● WHAT YOU SHOULD DO
Two lines below mark the span: the one containing "C18H8B2N4O4; P-1; r2SCAN+rVV10;" and the one containing "Mn5PdS8; F-43m; r²SCAN;". Set down both, plus every line between, exactly as they stand, and nothing else.

● INFORMATION

Simulation summary

compound; space group; functional; result
BiLiB2O5; C2/c; r²SCAN; "nearest neighbours (B–O) 1.36 Å; nearest neighbours (Li–O) 2.03 Å; nearest neighbours (Bi–O) 2.21 Å"
RhPCl2; P3m1; r2SCAN+rVV10; "nearest neighbours (P–Cl) 2.01 Å; nearest neighbours (Rh–P) 2.25 Å; nearest neighbours (Rh–Cl) 2.57 Å"
Sc-Ni-Ru compound Sc5Ni2Ru; I4/mcm; r²SCAN; "nearest neighbours (Ni–Ni) 2.25 Å; nearest neighbours (Sc–Ni) 2.59 Å; nearest neighbours (Sc–Ru) 2.79 Å"
Sc3Sn; P63/mmc; r²SCAN; "nearest neighbours (Sc–Sc) 3.14 Å; nearest neighbours (Sc–Sn) 3.17 Å"
ZrSnSeS3; Pmn21; r2SCAN+rVV10; "nearest neighbours (Zr–S) 2.55 Å; nearest neighbours (Sn–S) 2.58 Å; nearest neighbours (Sn–Se) 2.65 Å"
Hf-Nb-Rh compound HfNbRh6; P-6m2; r²SCAN; "nearest neighbours (Rh–Rh) 2.70 Å; nearest neighbours (Nb–Rh) 2.74 Å; nearest neighbours (Hf–Rh) 2.76 Å"
Y-Pd-Ga compound Y2Pd3Ga4; Cmce; r²SCAN; "nearest neighbours (Pd–Ga) 2.54 Å; nearest neighbours (Y–Pd) 3.03 Å"
Co3TiP4O16; Pm; r2SCAN+U; "nearest neighbours (P–O) 1.49 Å; nearest neighbours (Co–O) 1.85 Å; nearest neighbours (Ti–O) 1.89 Å"
lanthanum nickel platinum antimonide La2NiPt3Sb4; P-4m2; r²SCAN; "nearest neighbours (Pt–Sb) 2.62 Å; nearest neighbours (Ni–Sb) 2.65 Å; nearest neighbours (La–Ni) 3.38 Å"
silver palladium selenide Ag2Pd3Se6; C2/m; r²SCAN; "nearest neighbours (Pd–Se) 2.50 Å; nearest neighbours (Ag–Se) 2.74 Å"
C18H8B2N4O4; P-1; r2SCAN+rVV10; "nearest neighbours (C–H) 1.08 Å; nearest neighbours (C–N) 1.16 Å; nearest neighbours (C–O) 1.37 Å; nearest neighbours (C–C) 1.38 Å; nearest neighbours (B–O) 1.39 Å"
Mn5PdS8; F-43m; r²SCAN; "nearest neighbours (Mn–S) 2.35 Å; nearest neighbours (Pd–S) 2.36 Å"
La-Pd-Cu-Al compound La2Pd3CuAl4; P-4m2; r²SCAN; "nearest neighbours (Cu–Al) 2.51 Å; nearest neighbours (Pd–Al) 2.51 Å; nearest neighbours (La–Pd) 3.29 Å"
iron gold antimonide FeAuSb4; P21/c; r²SCAN; "nearest neighbours (Fe–Sb) 2.58 Å; nearest neighbours (Au–Sb) 2.77 Å"
K2PtRh2O6; C2/m; r²SCAN; "nearest neighbours (Pt–O) 2.04 Å; nearest neighbours (Rh–O) 2.06 Å; nearest neighbours (K–O) 2.67 Å"
yttrium silver carbide Y3AgC; Pm-3m; r²SCAN; "nearest neighbours (Y–C) 2.45 Å; nearest neighbours (Y–Ag) 3.46 Å"
potassium thallium gold oxide KTl2AuO2; Pnnm; r2SCAN+rVV10; "nearest neighbours (Au–O) 2.02 Å; nearest neighbours (Tl–O) 2.37 Å; nearest neighbours (K–O) 2.68 Å"
cesium manganese plutonium chloride CsMn2PuCl8; R-3; r2SCAN+U+rVV10; "nearest neighbours (Mn–Cl) 2.29 Å; nearest neighbours (Pu–Cl) 2.73 Å; nearest neighbours (Cs–Cl) 3.72 Å"
MgCoIn; Pmmm; r²SCAN; "nearest neighbours (Co–In) 2.61 Å; nearest neighbours (Mg–Co) 2.70 Å"
Cs2SiBrCl5; I4mm; r2SCAN+rVV10; "nearest neighbours (Si–Cl) 2.22 Å; nearest neighbours (Si–Br) 2.44 Å; nearest neighbours (Cs–Cl) 3.60 Å"
yttrium scandium rhodium germanide Y2ScRh4Ge3; P-4m2; r²SCAN; "nearest neighbours (Rh–Ge) 2.43 Å; nearest neighbours (Sc–Rh) 2.62 Å; nearest neighbours (Y–Ge) 3.11 Å"
Sr-Ag-Au compound SrAgAu; C2/m; r²SCAN; "nearest neighbours (Ag–Ag) 2.78 Å; nearest neighbours (Ag–Au) 2.79 Å; nearest neighbours (Sr–Au) 3.25 Å"
Tl2PbPuCl8; P2/m; r2SCAN+rVV10; "nearest neighbours (Pu–Cl) 2.56 Å; nearest neighbours (Pb–Cl) 2.83 Å; nearest neighbours (Tl–Cl) 3.00 Å"
Cs3LaPu2Te6; C2/m; r2SCAN+rVV10; "nearest neighbours (Pu–Te) 3.17 Å; nearest neighbours (La–Te) 3.23 Å; nearest neighbours (Cs–Te) 3.78 Å"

● EXERCISE RESPONSE
C18H8B2N4O4; P-1; r2SCAN+rVV10; "nearest neighbours (C–H) 1.08 Å; nearest neighbours (C–N) 1.16 Å; nearest neighbours (C–O) 1.37 Å; nearest neighbours (C–C) 1.38 Å; nearest neighbours (B–O) 1.39 Å"
Mn5PdS8; F-43m; r²SCAN; "nearest neighbours (Mn–S) 2.35 Å; nearest neighbours (Pd–S) 2.36 Å"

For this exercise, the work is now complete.